**What is expected**
Up to and including the line containing "Nb6NiAu & No.", set down each line of the entries below exactly, starting from the first, and leave out the rest.

(Saved entries)
First-principles data

formula & symmetry & system & method & remark & substitution energy [eV] \\
\hline
Sr2AlNbO6 & No. 225 & iridium replacing aluminum, 1 out of 4 & vdW-DF-cx & doubtful: it includes the strain energy of another functional's geometry & 6.64 \\
Nb6NiAu & No. 200 & platinum replacing nickel, 1 out of 4 & MS-PBEl & doubtful: it includes the strain energy of another functional's geometry & -1.77 \\
MoCu2Al6 & No. 164 & tungsten replacing molybdenum, 1 out of 4 & SCAN & doubtful: it includes the strain energy of another functional's geometry & 0.76 \\
Ni4CuIn & F-43m & Ag substituting for Ni, 1 in 16 & LDA & not the ground state; doubtful: it includes the strain energy of another functional's geometry & 1.08 \\
In3As2Sb & P63mc & Sn substituting for As (site 1 of 2), 1 in 12 & PBEsol & - & 0.91 \\
Ti3Ru & No. 63 & nickel replacing ruthenium, 1 out of 8 & PBEsol & - & 0.74 \\
NbSnS3Se & P3m1 & P substituting for S (site 6 of 6), 1 in 18 & r2SCAN+D3(BJ) & - & 1.40 \\
hexagonal InGaO3 & - & copper replacing gallium, 1 out of 6 & PET-MAD-S 1.6 (machine-learned potential) & - & 4.45 \\
Sc6Cu5Zn & No. 65 & hafnium replacing scandium (next to 7 Cu, 6 Sc and 1 Zn), 1 out of 18 & r2SCAN+SOC & doubtful: it includes the strain energy of another functional's geometry & 0.43 \\
Mg6Pd2Zn & No. 164 & tin replacing magnesium (next to 3 Mg, 3 Pd and 1 Zn), 1 out of 24 & AM05 & doubtful: it includes the strain energy of another functional's geometry & -0.26 \\
Sn3PtS7Se & No. 8 & indium replacing tin (next to 6 S), 1 out of 6 & PET-OMat-S (machine-learned potential) & - & 0.48 \\
HfVCo4 & No. 216 & zirconium replacing hafnium, 1 out of 4 & OFR2 & doubtful: it includes the strain energy of another functional's geometry & 0.20 \\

**Answer to this problem**
First-principles data

formula & symmetry & system & method & remark & substitution energy [eV] \\
\hline
Sr2AlNbO6 & No. 225 & iridium replacing aluminum, 1 out of 4 & vdW-DF-cx & doubtful: it includes the strain energy of another functional's geometry & 6.64 \\
Nb6NiAu & No. 200 & platinum replacing nickel, 1 out of 4 & MS-PBEl & doubtful: it includes the strain energy of another functional's geometry & -1.77 \\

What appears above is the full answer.